Go over the material below and report every line that contains the word "enthalpy".

####

r2SCAN+rVV10 gives Heusler AlCu2Hf an atomic volume of 14.5 Å³ per atom.
DFT (r2SCAN) predicts that AuGeSc (P63mc) has a formation enthalpy of -0.79 eV/atom.
DFT (r2SCAN) predicts that GaIr2Y2 (Immm) has a formation enthalpy of -0.94 eV/atom.
r2SCAN+rVV10 predicts that a (0001)-oriented surface of Ba2BrCuO2 (R-3m) has a surface energy of 0.58 J m⁻².
DFT (r2SCAN) gives a (110)-oriented surface of Mg2Si2Th (P4/mmm) a workfunction of 3.68 eV.
r2SCAN+rVV10 predicts that Sr2CuO2Cl (R-3m) has a compression modulus of 58 GPa.
DFT (r2SCAN) predicts that the (10-13) surface of ScAuSi (P-6m2) has a surface energy of 1.47 J m⁻².
DFT (r2SCAN) gives a (111)-oriented surface of Ge2Mg2Th (P4/mmm) a surface energy of 1.04 J m⁻².
DFT (r2SCAN) predicts that CoMg26O27 (Fm-3m) has a formation enthalpy of -2.93 eV/atom.
DFT (r2SCAN) gives zinc-blende ZnS (F-43m) a compression modulus of 79 GPa. Measurements on it find a bulk modulus of 76.6 GPa (β).
r2SCAN+rVV10 predicts that ScIn3 (I4/mmm) has a net spin moment of 0.00 Bohr magnetons per atom.
DFT (r2SCAN) gives As26BiGa27 (F-43m) a rigidity modulus of 46 GPa and an E of 114 GPa.
r2SCAN+rVV10 predicts that a (10-10)-oriented surface of hexagonal B2Re (P63/mmc) has a surface energy of 3.73 J m⁻².
DFT (r2SCAN) predicts that Ca15FeS16 (I4/mmm) (remark: the magnetic order is undecided) has a net spin moment of 0.12 Bohr magnetons per atom.
r2SCAN+rVV10 predicts that a (100)-oriented surface of GaOSc3 (Pm-3m) has a surface energy of 1.41 J m⁻².
DFT (r2SCAN) gives β-Ga2O3 a density of 5.93 g/cm3, a formation energy with respect to competing phases of -343 meV atom⁻¹ and an atomisation energy per atom of 4.93 eV/atom. Experiment gives Ga2O3 (C2/m) a density of 5.88 g/cm³ (beta) and a cohesive energy of 4.94 eV per atom (heats of formation).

####

§ **Answer to the exercise**:
DFT (r2SCAN) predicts that AuGeSc (P63mc) has a formation enthalpy of -0.79 eV/atom.
DFT (r2SCAN) predicts that GaIr2Y2 (Immm) has a formation enthalpy of -0.94 eV/atom.
DFT (r2SCAN) predicts that CoMg26O27 (Fm-3m) has a formation enthalpy of -2.93 eV/atom.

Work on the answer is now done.